## The problem
Copy out the data that follows exactly, leaving out no line.

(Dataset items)
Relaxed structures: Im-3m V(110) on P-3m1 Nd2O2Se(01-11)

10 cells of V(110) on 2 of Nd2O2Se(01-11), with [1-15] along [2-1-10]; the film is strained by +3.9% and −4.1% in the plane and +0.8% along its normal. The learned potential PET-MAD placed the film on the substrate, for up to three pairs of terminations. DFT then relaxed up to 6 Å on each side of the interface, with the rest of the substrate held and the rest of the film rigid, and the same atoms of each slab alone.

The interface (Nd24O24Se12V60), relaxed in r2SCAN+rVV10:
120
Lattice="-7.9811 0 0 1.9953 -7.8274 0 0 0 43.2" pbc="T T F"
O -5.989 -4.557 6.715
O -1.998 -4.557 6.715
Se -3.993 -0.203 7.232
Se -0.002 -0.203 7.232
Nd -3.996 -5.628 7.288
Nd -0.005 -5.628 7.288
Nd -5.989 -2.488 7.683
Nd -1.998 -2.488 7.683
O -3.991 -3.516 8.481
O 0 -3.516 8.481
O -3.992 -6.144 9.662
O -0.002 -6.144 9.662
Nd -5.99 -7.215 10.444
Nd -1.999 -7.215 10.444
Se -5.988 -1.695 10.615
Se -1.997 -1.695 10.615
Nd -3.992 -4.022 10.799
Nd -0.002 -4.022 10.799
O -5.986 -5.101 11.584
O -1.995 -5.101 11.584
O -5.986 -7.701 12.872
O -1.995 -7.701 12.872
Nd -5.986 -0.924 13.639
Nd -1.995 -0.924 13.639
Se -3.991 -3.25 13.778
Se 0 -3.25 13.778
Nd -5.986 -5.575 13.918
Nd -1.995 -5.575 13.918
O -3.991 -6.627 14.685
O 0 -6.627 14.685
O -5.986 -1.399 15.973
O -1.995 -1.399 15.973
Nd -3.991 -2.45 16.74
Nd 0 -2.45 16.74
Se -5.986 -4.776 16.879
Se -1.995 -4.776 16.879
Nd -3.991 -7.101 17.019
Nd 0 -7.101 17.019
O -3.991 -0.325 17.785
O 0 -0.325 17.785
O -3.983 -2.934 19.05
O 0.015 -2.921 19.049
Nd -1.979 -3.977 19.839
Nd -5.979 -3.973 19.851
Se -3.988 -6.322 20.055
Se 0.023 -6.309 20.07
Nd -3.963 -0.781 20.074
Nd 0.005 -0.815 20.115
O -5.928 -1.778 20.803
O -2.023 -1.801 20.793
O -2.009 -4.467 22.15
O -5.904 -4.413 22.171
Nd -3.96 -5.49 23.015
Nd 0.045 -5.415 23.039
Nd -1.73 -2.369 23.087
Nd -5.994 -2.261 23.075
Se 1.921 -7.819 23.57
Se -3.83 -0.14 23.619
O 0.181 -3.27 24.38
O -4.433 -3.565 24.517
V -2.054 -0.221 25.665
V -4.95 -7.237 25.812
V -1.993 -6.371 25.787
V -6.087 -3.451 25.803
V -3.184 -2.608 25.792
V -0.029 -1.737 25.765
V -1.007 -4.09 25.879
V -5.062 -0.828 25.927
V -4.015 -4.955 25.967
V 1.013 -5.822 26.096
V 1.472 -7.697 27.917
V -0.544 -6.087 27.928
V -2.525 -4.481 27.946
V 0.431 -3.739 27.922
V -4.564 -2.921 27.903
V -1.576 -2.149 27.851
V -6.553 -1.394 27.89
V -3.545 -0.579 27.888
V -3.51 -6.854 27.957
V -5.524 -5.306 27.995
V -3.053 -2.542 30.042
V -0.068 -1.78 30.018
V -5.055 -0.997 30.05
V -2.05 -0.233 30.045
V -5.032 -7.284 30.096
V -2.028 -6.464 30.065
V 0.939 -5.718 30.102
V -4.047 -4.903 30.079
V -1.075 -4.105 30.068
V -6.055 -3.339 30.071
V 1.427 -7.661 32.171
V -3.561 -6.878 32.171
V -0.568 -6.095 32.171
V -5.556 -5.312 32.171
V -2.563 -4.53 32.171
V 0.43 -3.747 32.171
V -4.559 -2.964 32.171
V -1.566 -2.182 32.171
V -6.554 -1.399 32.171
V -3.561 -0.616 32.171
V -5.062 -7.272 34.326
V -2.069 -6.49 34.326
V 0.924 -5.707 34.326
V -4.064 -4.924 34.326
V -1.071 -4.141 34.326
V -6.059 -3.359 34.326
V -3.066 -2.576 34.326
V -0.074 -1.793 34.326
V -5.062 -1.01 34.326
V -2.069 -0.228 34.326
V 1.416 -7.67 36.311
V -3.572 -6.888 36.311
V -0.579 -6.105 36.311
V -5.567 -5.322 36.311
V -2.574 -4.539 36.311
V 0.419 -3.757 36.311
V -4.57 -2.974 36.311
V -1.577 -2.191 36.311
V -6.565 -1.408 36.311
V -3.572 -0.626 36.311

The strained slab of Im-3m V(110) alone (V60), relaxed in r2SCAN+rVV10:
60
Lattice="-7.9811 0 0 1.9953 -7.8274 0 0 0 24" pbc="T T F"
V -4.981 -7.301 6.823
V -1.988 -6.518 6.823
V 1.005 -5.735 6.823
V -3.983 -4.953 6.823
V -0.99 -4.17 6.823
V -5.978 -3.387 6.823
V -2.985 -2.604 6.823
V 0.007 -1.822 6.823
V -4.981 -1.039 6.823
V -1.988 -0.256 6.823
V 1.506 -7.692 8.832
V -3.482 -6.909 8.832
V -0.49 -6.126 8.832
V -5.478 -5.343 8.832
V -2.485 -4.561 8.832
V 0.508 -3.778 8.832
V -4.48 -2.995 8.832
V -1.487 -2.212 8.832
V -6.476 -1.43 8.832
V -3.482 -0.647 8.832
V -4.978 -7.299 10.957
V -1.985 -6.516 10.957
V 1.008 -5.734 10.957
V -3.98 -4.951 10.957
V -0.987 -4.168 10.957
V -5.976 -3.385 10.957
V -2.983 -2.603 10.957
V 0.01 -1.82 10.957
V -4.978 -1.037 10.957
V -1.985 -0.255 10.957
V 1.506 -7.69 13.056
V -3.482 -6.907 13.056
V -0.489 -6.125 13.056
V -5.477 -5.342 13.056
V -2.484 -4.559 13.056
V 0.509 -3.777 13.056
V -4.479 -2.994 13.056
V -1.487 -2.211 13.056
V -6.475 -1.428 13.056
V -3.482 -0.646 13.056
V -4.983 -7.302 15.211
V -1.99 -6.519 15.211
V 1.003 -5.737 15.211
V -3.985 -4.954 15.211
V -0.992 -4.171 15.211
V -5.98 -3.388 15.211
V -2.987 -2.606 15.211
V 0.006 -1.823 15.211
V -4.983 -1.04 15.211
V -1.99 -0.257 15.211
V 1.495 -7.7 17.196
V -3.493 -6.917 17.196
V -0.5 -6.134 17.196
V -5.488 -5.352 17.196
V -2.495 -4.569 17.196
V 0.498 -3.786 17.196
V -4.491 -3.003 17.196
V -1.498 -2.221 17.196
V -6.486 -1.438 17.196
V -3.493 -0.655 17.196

## Reply
Relaxed structures: Im-3m V(110) on P-3m1 Nd2O2Se(01-11)

10 cells of V(110) on 2 of Nd2O2Se(01-11), with [1-15] along [2-1-10]; the film is strained by +3.9% and −4.1% in the plane and +0.8% along its normal. The learned potential PET-MAD placed the film on the substrate, for up to three pairs of terminations. DFT then relaxed up to 6 Å on each side of the interface, with the rest of the substrate held and the rest of the film rigid, and the same atoms of each slab alone.

The interface (Nd24O24Se12V60), relaxed in r2SCAN+rVV10:
120
Lattice="-7.9811 0 0 1.9953 -7.8274 0 0 0 43.2" pbc="T T F"
O -5.989 -4.557 6.715
O -1.998 -4.557 6.715
Se -3.993 -0.203 7.232
Se -0.002 -0.203 7.232
Nd -3.996 -5.628 7.288
Nd -0.005 -5.628 7.288
Nd -5.989 -2.488 7.683
Nd -1.998 -2.488 7.683
O -3.991 -3.516 8.481
O 0 -3.516 8.481
O -3.992 -6.144 9.662
O -0.002 -6.144 9.662
Nd -5.99 -7.215 10.444
Nd -1.999 -7.215 10.444
Se -5.988 -1.695 10.615
Se -1.997 -1.695 10.615
Nd -3.992 -4.022 10.799
Nd -0.002 -4.022 10.799
O -5.986 -5.101 11.584
O -1.995 -5.101 11.584
O -5.986 -7.701 12.872
O -1.995 -7.701 12.872
Nd -5.986 -0.924 13.639
Nd -1.995 -0.924 13.639
Se -3.991 -3.25 13.778
Se 0 -3.25 13.778
Nd -5.986 -5.575 13.918
Nd -1.995 -5.575 13.918
O -3.991 -6.627 14.685
O 0 -6.627 14.685
O -5.986 -1.399 15.973
O -1.995 -1.399 15.973
Nd -3.991 -2.45 16.74
Nd 0 -2.45 16.74
Se -5.986 -4.776 16.879
Se -1.995 -4.776 16.879
Nd -3.991 -7.101 17.019
Nd 0 -7.101 17.019
O -3.991 -0.325 17.785
O 0 -0.325 17.785
O -3.983 -2.934 19.05
O 0.015 -2.921 19.049
Nd -1.979 -3.977 19.839
Nd -5.979 -3.973 19.851
Se -3.988 -6.322 20.055
Se 0.023 -6.309 20.07
Nd -3.963 -0.781 20.074
Nd 0.005 -0.815 20.115
O -5.928 -1.778 20.803
O -2.023 -1.801 20.793
O -2.009 -4.467 22.15
O -5.904 -4.413 22.171
Nd -3.96 -5.49 23.015
Nd 0.045 -5.415 23.039
Nd -1.73 -2.369 23.087
Nd -5.994 -2.261 23.075
Se 1.921 -7.819 23.57
Se -3.83 -0.14 23.619
O 0.181 -3.27 24.38
O -4.433 -3.565 24.517
V -2.054 -0.221 25.665
V -4.95 -7.237 25.812
V -1.993 -6.371 25.787
V -6.087 -3.451 25.803
V -3.184 -2.608 25.792
V -0.029 -1.737 25.765
V -1.007 -4.09 25.879
V -5.062 -0.828 25.927
V -4.015 -4.955 25.967
V 1.013 -5.822 26.096
V 1.472 -7.697 27.917
V -0.544 -6.087 27.928
V -2.525 -4.481 27.946
V 0.431 -3.739 27.922
V -4.564 -2.921 27.903
V -1.576 -2.149 27.851
V -6.553 -1.394 27.89
V -3.545 -0.579 27.888
V -3.51 -6.854 27.957
V -5.524 -5.306 27.995
V -3.053 -2.542 30.042
V -0.068 -1.78 30.018
V -5.055 -0.997 30.05
V -2.05 -0.233 30.045
V -5.032 -7.284 30.096
V -2.028 -6.464 30.065
V 0.939 -5.718 30.102
V -4.047 -4.903 30.079
V -1.075 -4.105 30.068
V -6.055 -3.339 30.071
V 1.427 -7.661 32.171
V -3.561 -6.878 32.171
V -0.568 -6.095 32.171
V -5.556 -5.312 32.171
V -2.563 -4.53 32.171
V 0.43 -3.747 32.171
V -4.559 -2.964 32.171
V -1.566 -2.182 32.171
V -6.554 -1.399 32.171
V -3.561 -0.616 32.171
V -5.062 -7.272 34.326
V -2.069 -6.49 34.326
V 0.924 -5.707 34.326
V -4.064 -4.924 34.326
V -1.071 -4.141 34.326
V -6.059 -3.359 34.326
V -3.066 -2.576 34.326
V -0.074 -1.793 34.326
V -5.062 -1.01 34.326
V -2.069 -0.228 34.326
V 1.416 -7.67 36.311
V -3.572 -6.888 36.311
V -0.579 -6.105 36.311
V -5.567 -5.322 36.311
V -2.574 -4.539 36.311
V 0.419 -3.757 36.311
V -4.57 -2.974 36.311
V -1.577 -2.191 36.311
V -6.565 -1.408 36.311
V -3.572 -0.626 36.311

The strained slab of Im-3m V(110) alone (V60), relaxed in r2SCAN+rVV10:
60
Lattice="-7.9811 0 0 1.9953 -7.8274 0 0 0 24" pbc="T T F"
V -4.981 -7.301 6.823
V -1.988 -6.518 6.823
V 1.005 -5.735 6.823
V -3.983 -4.953 6.823
V -0.99 -4.17 6.823
V -5.978 -3.387 6.823
V -2.985 -2.604 6.823
V 0.007 -1.822 6.823
V -4.981 -1.039 6.823
V -1.988 -0.256 6.823
V 1.506 -7.692 8.832
V -3.482 -6.909 8.832
V -0.49 -6.126 8.832
V -5.478 -5.343 8.832
V -2.485 -4.561 8.832
V 0.508 -3.778 8.832
V -4.48 -2.995 8.832
V -1.487 -2.212 8.832
V -6.476 -1.43 8.832
V -3.482 -0.647 8.832
V -4.978 -7.299 10.957
V -1.985 -6.516 10.957
V 1.008 -5.734 10.957
V -3.98 -4.951 10.957
V -0.987 -4.168 10.957
V -5.976 -3.385 10.957
V -2.983 -2.603 10.957
V 0.01 -1.82 10.957
V -4.978 -1.037 10.957
V -1.985 -0.255 10.957
V 1.506 -7.69 13.056
V -3.482 -6.907 13.056
V -0.489 -6.125 13.056
V -5.477 -5.342 13.056
V -2.484 -4.559 13.056
V 0.509 -3.777 13.056
V -4.479 -2.994 13.056
V -1.487 -2.211 13.056
V -6.475 -1.428 13.056
V -3.482 -0.646 13.056
V -4.983 -7.302 15.211
V -1.99 -6.519 15.211
V 1.003 -5.737 15.211
V -3.985 -4.954 15.211
V -0.992 -4.171 15.211
V -5.98 -3.388 15.211
V -2.987 -2.606 15.211
V 0.006 -1.823 15.211
V -4.983 -1.04 15.211
V -1.99 -0.257 15.211
V 1.495 -7.7 17.196
V -3.493 -6.917 17.196
V -0.5 -6.134 17.196
V -5.488 -5.352 17.196
V -2.495 -4.569 17.196
V 0.498 -3.786 17.196
V -4.491 -3.003 17.196
V -1.498 -2.221 17.196
V -6.486 -1.438 17.196
V -3.493 -0.655 17.196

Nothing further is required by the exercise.